Exercise prompt | Read the records below and report each line in which "vacancy" occurs.

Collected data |
Computed values

Task: estimate the r2SCAN with HSE06 band edges result for a Zn vacancy defect in Cd4ZnS5 (space group R3m) (remark: further charges may be stable).
Answer: unpaired electron count at charge +2 0.00, unpaired electron count at charge 0 0.00, unpaired electron count at charge -1 1 and unpaired electron count at charge -2 0.00

Task: estimate the r2SCAN+rVV10 result for a (001)-oriented surface of Cr2TiTe4 (space group C2/m) (a half-occupied layer of Cr termination above Te).
Answer: work function 4.6 eV

Task: estimate the DD-RSH-CAM result for F on Se's site in Sc2Se3 (space group Fddd) (site 32h at 0.12 0.37 0.21) (remark: further charges may be stable).
Answer: (+1/0) thermodynamic transition level above the valence band edge 1.70 eV and donor ionization energy (+1/0) 0.02 eV

Q: What does r2SCAN+rVV10 give for a (010)-oriented surface of Mg3Se2S (space group Cc) (Mg2Se2 termination above Mg2SeS and, on the other side, Mg2SeS termination above Mg2SeS)?
A: The averaged surface energy E_surf is 0.67 J/m² and the mean direction-averaged surface stress (tensile positive) is 0.1 N/m.

Task: estimate the r2SCAN result for the (311) surface of ZrAuIn (space group F-43m) (ending in In over Zr, from the bulk band edges).
Answer: EA 3.8 eV

Q: What does DD-RSH-CAM give for C at the O position in CrVO4-type indium(III) phosphate (space group Cmcm) (site (0, 0.25, 0.06), multiplicity 8, Wyckoff letter f)?
A: The (+2/+1) thermodynamic transition level above the valence band edge is 3.04 eV, the (+2/+1) thermodynamic transition level below the conduction band edge is 3.58 eV, the (-1/-2) thermodynamic transition level above the valence band edge is 5.58 eV and the (-1/-2) thermodynamic transition level below the conduction band edge is 1.04 eV.

Q: What does HSE06 give for the Mg-O pair (Mg_Si–O_C) in 4H-silicon carbide?
A: The binding energy of the complex for EF at the VBM (isolated defects minus complex) is 1.71 eV, the binding energy of the complex for EF at midgap (isolated defects minus complex) is 3.56 eV, the binding energy of the complex for EF at the CBM (isolated defects minus complex) is 1.84 eV and the binding energy of the complex for neutral pair from neutral constituents (isolated defects minus complex) is 6.17 eV.

Task: estimate the HSE06 result for Ag migration by the interstitial mechanism in SrTiO3 (space group I4/mcm) (tetragonal, charge +2, unpaired electrons: 1).
Answer: migration barrier for 3D diffusion 2.08 eV

Q: What does HSE06 give for an Al vacancy defect in mullite-type Bi2Al4O9 (atomic position 4e: 0, 0, 0.26) (remark: further charges may be stable)?
A: The (+1/0) thermodynamic transition level above the valence band edge is 1.16 eV, the donor ionization energy (+1/0) is 2.94 eV, the acceptor ionization energy (0/-1) is 1.24 eV, the (0/-1) thermodynamic transition level below the conduction band edge is 2.85 eV, the (-1/-2) thermodynamic transition level above the valence band edge is 1.36 eV and the (-1/-2) thermodynamic transition level below the conduction band edge is 2.74 eV.

Task: estimate the HSE06 result for a (001)-oriented surface of BaIn2Te2S2 (space group Cccm) (a half-occupied layer of Ba termination above Te, from the bulk band edges).
Answer: EA 2.3 eV

Q: What does r2SCAN give for a (100)-oriented surface of BaMg4Sn2 (space group P42/mnm) (a half-occupied layer of Ba termination above Mg)?
A: The mean tensile surface stress (τ11 + τ22)/2 is 0.0 N/m.

Task: estimate the r2SCAN result for a (11-2)-oriented surface of La5Sn2O12 (space group C2/m) (SnO4 termination above O and 5 La).
Answer: work function 5.2 eV

Q: What does r2SCAN+rVV10 with HSE06 band edges give for N at the Se position in Ba2SiSe4 (space group P21/m) (4f position, fractional coordinates 0.01, 0.51, 0.28, optimal growth conditions for forming this defect) (remark: further charges may be stable)?
A: The E_form at the VBM (q = +1) is 4.05 eV, the E_form at the VBM (q = 0) is 3.18 eV and the E_form at the VBM (q = -1) is 4.08 eV.

Task: estimate the r2SCAN+rVV10 with HSE06 band edges result for Te vacancy in Mg3TeSe2 (space group Cc) (in the growth that favours it most) (remark: further charges may be stable).
Answer: formation energy for EF in the middle of the band gap 1.71 eV

Task: estimate the PBE0 result for the Ge-Si pair (Ge_Zr–Si_Zr) in monoclinic zirconium dioxide (space group P21/c).
Answer: binding energy of the complex for (Ge_Zr–Si_Zr)⁺¹ formed from Ge_Zr⁰ + Si_Zr⁺¹ (isolated defects minus complex) 0.55 eV, binding energy of the complex for (Ge_Zr–Si_Zr)⁰ formed from Ge_Zr⁰ + Si_Zr⁰ (isolated defects minus complex) 0.48 eV and binding energy of the complex for (Ge_Zr–Si_Zr)⁻² formed from Ge_Zr⁻² + Si_Zr⁰ (isolated defects minus complex) 0.64 eV

Q: What does r2SCAN+rVV10 give for a (101)-oriented surface of cesium tetrachlorochromate(II) (space group I4/mmm) (a half-occupied layer of Cl termination above Cs)?
A: The mean tensile surface stress (τ11 + τ22)/2 is 0.1 N/m.

Q: What does HSE06 give for a random alloy of La0.625Bi0.375VO4 (space group I41/amd)?
A: The theoretical band gap including spin-orbit coupling is 4.39 eV.

Task: estimate the HSE06 result for a (111)-oriented surface of FeSi-type ruthenium monosilicide (space group P213) (Si termination above 3 Ru, from the bulk band edges).
Answer: valence band maximum below the vacuum level 5.2 eV

Task: estimate the r2SCAN+rVV10 result for Tl2PuBrCl4 (space group R-3m).
Answer: formation energy -1.8 eV per atom

Q: What does r2SCAN give for the (110) surface of BaPtGa (space group P213) (ending in Ba over BaPtGa)?
A: The specific surface energy is 0.7 J/m².

Task: estimate the r2SCAN result for a neutral P vacancy defect in magnesium germanium phosphide (space group I-42d) (P-rich conditions).
Answer: E_f (unrelaxed) 2.72 eV and ΔM_net 1 μB

Task: estimate the HSE06 result for the (101) surface of Zn3Te2Se (space group Cc) (ending in Zn over ZnTe2Se, from the bulk band edges).
Answer: valence band maximum below the vacuum level 5.8 eV

Q: What does r2SCAN with HSE06 band edges give for Mg on the Si site in Na2MgSi5O12 clinopyroxene (Wyckoff position 2f (0.5, 0.85, 0.25)) (remark: further charges may be stable)?
A: The zero-phonon line (ZPL) for electron capture at q = -1 is 4.53 eV, the Franck–Condon shift for electron capture at charge -1 is 1.78 eV, the mean phonon energy Eph for capture of an electron by the -1 charge state is 76 meV, the lower bound on the Huang–Rhys factor S for electron capture in charge state -1 is 23.4, the classical ΔEb for nonradiative electron capture at charge -1 is 1.06 eV and the PL band maximum ħω_max for radiative capture of a CBM electron in charge state -1 is 2.75 eV.

Q: What does r2SCAN+rVV10 with HSE06 band edges give for La on Ca's site in SrCa3Te4 (space group Cmmm) (site 4f at 0.25 0.25 0.5, in the growth that favours it most)?
A: The formation energy for EF in the middle of the band gap is -0.49 eV.

Q: What does HSE06 give for a random alloy of ZnTe0.244Se0.756 (space group F-43m)?
A: The theoretical band gap including spin-orbit coupling is 2.06 eV, the theoretical bandgap bowing coefficient b is 1.14 eV and the band gap bowing with SOC is 1.21 eV.

Q: What does HSE06 give for the N-H pair (N_B–H_i) in hexagonal boron nitride (remark: some electrons of N_B–H_i(-3) may be the host's own; N_B–H_i(-3) may not be converged; shallow levels aren't counted)?
A: The lowest stable charge state q_min is -3 e.

Task: estimate the r2SCAN with HSE06 band edges result for Zn on Pt's site in ZnPtF6 (space group R-3) (remark: further charges may be stable).
Answer: unpaired electron count at charge -1 1 and unpaired electron count at charge -2 0.00

Task: estimate the DD-RSH-CAM result for an O vacancy defect in columbite magnesium niobate (Wyckoff 8d, x = 0.08, y = 0.12, z = 0.59) (remark: further charges may be stable).
Answer: (-1/-2) thermodynamic transition level above the valence band edge 5.49 eV and (-1/-2) thermodynamic transition level below the conduction band edge 1.04 eV

Q: What does r2SCAN+rVV10 with HSE06 band edges give for a Sb self-interstitial in tetradymite-type Sb2Te2Se (at the allowed chemical potentials that minimize its formation energy) (remark: further charges may be stable)?
A: The formation energy for EF in the middle of the band gap is 1.52 eV.

Task: estimate the HSE06 result for the (11-23) surface of beta-LaSc3(BO3)4 (space group R32) (ending in O over 2 O, O and La, from the bulk band edges).
Answer: valence band maximum below the vacuum level 7.6 eV

Task: estimate the RPA+ on r2SCAN's orbitals result for La interstitial migration in zincblende gallium(III) arsenide (+3 charge state).
Answer: activation energy for 3D migration 1.28 eV

Task: estimate the r2SCAN result for a (11-20)-oriented surface of MgZn4Se5 (space group P3m1) (MgZn4Se5 termination above MgZn4Se5).
Answer: outward relaxation of surface Mg atoms relative to the slab center -0.19 Å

Result of the task |
Task: estimate the r2SCAN with HSE06 band edges result for a Zn vacancy defect in Cd4ZnS5 (space group R3m) (remark: further charges may be stable).
Q: What does HSE06 give for an Al vacancy defect in mullite-type Bi2Al4O9 (atomic position 4e: 0, 0, 0.26) (remark: further charges may be stable)?
Task: estimate the r2SCAN+rVV10 with HSE06 band edges result for Te vacancy in Mg3TeSe2 (space group Cc) (in the growth that favours it most) (remark: further charges may be stable).
Task: estimate the r2SCAN result for a neutral P vacancy defect in magnesium germanium phosphide (space group I-42d) (P-rich conditions).
Task: estimate the DD-RSH-CAM result for an O vacancy defect in columbite magnesium niobate (Wyckoff 8d, x = 0.08, y = 0.12, z = 0.59) (remark: further charges may be stable).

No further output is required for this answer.